AIM OF THE TASK — Filter the records below for the word "volts". Copy each line that holds it.

Collected data

Among its properties, GaN0.99S0.01 has an ML-estimated second-order elastic constant C33 of 410 GPa.
Among its properties, TlP$_{3}$Se$_{2}$O$_{12}$ has an ML-estimated modulus of compression of 38.4 gigapascals.
Among its properties, CdHgH$_{16}$Cl$_{4}$O$_{8}$ has an ML-estimated volume per atom of 11.8 Å³.
Among its properties, AlBSb2 has an ML-estimated modulus of compression of 77 gigapascals.
Among its properties, AsSbTe$_{3}$ has an ML-estimated lattice thermal conductivity of 0.8 W/mK.
Among its properties, Cd$_{0.07}$Zn$_{0.5}$S$_{0.93}$Se$_{0.5}$ has an ML-estimated band-gap energy of 2.09 electron-volts.
Among its properties, Sb$_{2}$S$_{4}$Pb has an ML-estimated band-gap energy of 1.52 electron-volts.
Among its properties, GeC has an ML-estimated indentation hardness of 20.1 GPa.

TASK RESULT —
Among its properties, Cd$_{0.07}$Zn$_{0.5}$S$_{0.93}$Se$_{0.5}$ has an ML-estimated band-gap energy of 2.09 electron-volts.
Among its properties, Sb$_{2}$S$_{4}$Pb has an ML-estimated band-gap energy of 1.52 electron-volts.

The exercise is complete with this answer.